REQUIRED ACTION ▸ Retype all of the data that follows, line for line.

INFORMATION PROVIDED ▸
DFT results

| compound | symmetry | system | method | remark | result |
|---|---|---|---|---|---|
| monoclinic HfO<sub>2</sub> | - | pair made of a Hf vacancy defect and an interstitial H atom (Vac<sub>Hf</sub>–H<sub>i</sub>), in the q = -1 charge state | DFT (r2SCAN) | - | O Bader charge (one atom, 1.5 Å from the defect center) -1.33 e; O Bader charge (one atom, 2.1 Å from the defect center) -1.30 e; average Bader charge of 2 O atoms 2.2 Å from the defect center -0.71 e; O Bader charge (one atom, 2.4 Å from the defect center) -1.29 e; O Bader charge (one atom, 2.8 Å from the defect center) -1.29 e; O Bader charge (one atom, 3.0 Å from the defect center) -1.29 e |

RESPONSE BELOW ▸
DFT results

| compound | symmetry | system | method | remark | result |
|---|---|---|---|---|---|
| monoclinic HfO<sub>2</sub> | - | pair made of a Hf vacancy defect and an interstitial H atom (Vac<sub>Hf</sub>–H<sub>i</sub>), in the q = -1 charge state | DFT (r2SCAN) | - | O Bader charge (one atom, 1.5 Å from the defect center) -1.33 e; O Bader charge (one atom, 2.1 Å from the defect center) -1.30 e; average Bader charge of 2 O atoms 2.2 Å from the defect center -0.71 e; O Bader charge (one atom, 2.4 Å from the defect center) -1.29 e; O Bader charge (one atom, 2.8 Å from the defect center) -1.29 e; O Bader charge (one atom, 3.0 Å from the defect center) -1.29 e |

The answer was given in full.